Return each entry exactly, so that nothing in the data differs from the original.

○ ○ ○ ○

formula; system; method; remark; result
tetragonal P42/nmc ZrO2 with Fe substituting 18.8% of the cation sites and charge-compensating vacancies on 4.69% of the O sites; fully relaxed Zr26Fe6O61 supercell, one special quasi-random structure; r²SCAN+rVV10; the tetragonal cell is distorted, and is tetragonal only on average; "theoretical density 5.796 g/cm³; effective frequency of the polar phonons 246 1/cm"
gaseous Mo(CO)2(PMe3)⁺; doublet, cation of: dicarbonyl(trimethylphosphine)molybdenum; ωB97M-V//ωB97X-D3(BJ); -; quartet–doublet electronic energy gap (EQ − ED) 0.30 eV
a-SiO2 with an OH site density of 4.1 sites/nm²; "MoCl5 adsorbed on a full inhibitor layer of 2,2,6,6-tetramethyl-3,5-heptanedione (enol) (bound by Hthd + OH* → C11H19O2* + H2O; 1.4 per nm²), less one molecule per cell,, supercell area of 1.45 nm²"; rev-vdW-DF2//r²SCAN+rVV10; "not checked against measurements; one patch of a glass that a learned potential made; the slab has a lower form"; molecular adsorption energy (negative if bound) -1.09 eV
beta-N4Si3; pair made of a P atom occupying a Si lattice site and a B atom occupying a Si lattice site (PSi–BSi), charge -1, spin 1/2, about C1 symmetry, nucleus: Si with 4 N at 1.75 to 1.79 Å, 2.52 Å from the atom with the most spin; HSE; "this charge is never the stable one; the isotropic part lacks core polarization"; "isotropic ²⁹Si hyperfine parameter A_iso -2.70 MHz; b(²⁹Si) (A∥ = a + 2b) -10.6 MHz"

○ ○ ○ ○

**Response:**
formula; system; method; remark; result
tetragonal P42/nmc ZrO2 with Fe substituting 18.8% of the cation sites and charge-compensating vacancies on 4.69% of the O sites; fully relaxed Zr26Fe6O61 supercell, one special quasi-random structure; r²SCAN+rVV10; the tetragonal cell is distorted, and is tetragonal only on average; "theoretical density 5.796 g/cm³; effective frequency of the polar phonons 246 1/cm"
gaseous Mo(CO)2(PMe3)⁺; doublet, cation of: dicarbonyl(trimethylphosphine)molybdenum; ωB97M-V//ωB97X-D3(BJ); -; quartet–doublet electronic energy gap (EQ − ED) 0.30 eV
a-SiO2 with an OH site density of 4.1 sites/nm²; "MoCl5 adsorbed on a full inhibitor layer of 2,2,6,6-tetramethyl-3,5-heptanedione (enol) (bound by Hthd + OH* → C11H19O2* + H2O; 1.4 per nm²), less one molecule per cell,, supercell area of 1.45 nm²"; rev-vdW-DF2//r²SCAN+rVV10; "not checked against measurements; one patch of a glass that a learned potential made; the slab has a lower form"; molecular adsorption energy (negative if bound) -1.09 eV
beta-N4Si3; pair made of a P atom occupying a Si lattice site and a B atom occupying a Si lattice site (PSi–BSi), charge -1, spin 1/2, about C1 symmetry, nucleus: Si with 4 N at 1.75 to 1.79 Å, 2.52 Å from the atom with the most spin; HSE; "this charge is never the stable one; the isotropic part lacks core polarization"; "isotropic ²⁹Si hyperfine parameter A_iso -2.70 MHz; b(²⁹Si) (A∥ = a + 2b) -10.6 MHz"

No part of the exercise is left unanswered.